Your goal: Print this span of the material below exactly: the line with "VBM–CBM gap 4.3 eV", the line with "enthalpy -0.1 eV/atom", and every line between them, but nothing else.

══════

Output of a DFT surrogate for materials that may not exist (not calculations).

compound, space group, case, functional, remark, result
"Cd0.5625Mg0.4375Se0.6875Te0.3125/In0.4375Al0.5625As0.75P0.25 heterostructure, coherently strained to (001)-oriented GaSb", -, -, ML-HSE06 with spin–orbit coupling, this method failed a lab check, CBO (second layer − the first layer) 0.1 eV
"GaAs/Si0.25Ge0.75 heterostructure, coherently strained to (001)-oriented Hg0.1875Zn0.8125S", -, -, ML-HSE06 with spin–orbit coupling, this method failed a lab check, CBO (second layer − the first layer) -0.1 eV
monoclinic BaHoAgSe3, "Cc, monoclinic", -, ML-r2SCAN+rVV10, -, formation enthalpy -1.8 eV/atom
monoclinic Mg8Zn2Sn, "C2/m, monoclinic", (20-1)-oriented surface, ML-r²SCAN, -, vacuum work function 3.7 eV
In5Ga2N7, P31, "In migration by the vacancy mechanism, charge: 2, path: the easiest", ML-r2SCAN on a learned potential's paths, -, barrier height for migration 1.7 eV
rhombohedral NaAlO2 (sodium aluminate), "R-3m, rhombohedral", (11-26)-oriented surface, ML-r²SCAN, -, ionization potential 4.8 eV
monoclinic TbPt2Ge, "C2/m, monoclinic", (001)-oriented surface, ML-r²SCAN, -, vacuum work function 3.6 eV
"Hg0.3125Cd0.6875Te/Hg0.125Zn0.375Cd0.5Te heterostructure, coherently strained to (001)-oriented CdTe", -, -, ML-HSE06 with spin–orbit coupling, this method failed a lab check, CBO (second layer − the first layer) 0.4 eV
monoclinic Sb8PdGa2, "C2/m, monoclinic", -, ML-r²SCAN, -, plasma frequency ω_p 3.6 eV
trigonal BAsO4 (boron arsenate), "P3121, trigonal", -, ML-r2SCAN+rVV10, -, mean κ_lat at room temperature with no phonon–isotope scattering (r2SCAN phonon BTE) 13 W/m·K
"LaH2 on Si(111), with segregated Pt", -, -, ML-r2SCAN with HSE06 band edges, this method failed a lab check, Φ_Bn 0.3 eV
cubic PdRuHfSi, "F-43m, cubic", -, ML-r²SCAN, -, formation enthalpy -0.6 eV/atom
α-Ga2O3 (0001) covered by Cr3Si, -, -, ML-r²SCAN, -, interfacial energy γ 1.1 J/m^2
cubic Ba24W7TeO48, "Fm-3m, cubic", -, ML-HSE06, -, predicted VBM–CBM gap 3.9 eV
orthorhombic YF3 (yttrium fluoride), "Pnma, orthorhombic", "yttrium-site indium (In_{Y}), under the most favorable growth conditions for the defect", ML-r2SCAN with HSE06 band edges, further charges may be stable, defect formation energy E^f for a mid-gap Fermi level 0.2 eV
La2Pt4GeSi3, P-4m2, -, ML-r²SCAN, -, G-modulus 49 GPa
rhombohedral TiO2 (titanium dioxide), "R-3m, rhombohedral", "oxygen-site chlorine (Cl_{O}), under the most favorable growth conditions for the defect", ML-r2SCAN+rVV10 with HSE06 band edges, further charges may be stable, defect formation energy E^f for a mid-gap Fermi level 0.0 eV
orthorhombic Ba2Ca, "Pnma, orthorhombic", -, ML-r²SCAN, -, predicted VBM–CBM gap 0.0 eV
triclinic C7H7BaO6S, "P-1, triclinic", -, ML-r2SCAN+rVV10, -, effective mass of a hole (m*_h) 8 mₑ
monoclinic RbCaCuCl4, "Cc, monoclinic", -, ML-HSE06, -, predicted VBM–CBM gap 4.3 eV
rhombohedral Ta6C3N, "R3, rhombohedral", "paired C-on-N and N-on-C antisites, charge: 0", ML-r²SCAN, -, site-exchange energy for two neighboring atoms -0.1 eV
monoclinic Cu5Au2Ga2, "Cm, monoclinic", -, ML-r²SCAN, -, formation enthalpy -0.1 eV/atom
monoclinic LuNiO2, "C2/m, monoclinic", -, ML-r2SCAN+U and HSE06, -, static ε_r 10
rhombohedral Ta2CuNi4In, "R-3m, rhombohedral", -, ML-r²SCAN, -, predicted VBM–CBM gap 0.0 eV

══════

Exercise result:
monoclinic RbCaCuCl4, "Cc, monoclinic", -, ML-HSE06, -, predicted VBM–CBM gap 4.3 eV
rhombohedral Ta6C3N, "R3, rhombohedral", "paired C-on-N and N-on-C antisites, charge: 0", ML-r²SCAN, -, site-exchange energy for two neighboring atoms -0.1 eV
monoclinic Cu5Au2Ga2, "Cm, monoclinic", -, ML-r²SCAN, -, formation enthalpy -0.1 eV/atom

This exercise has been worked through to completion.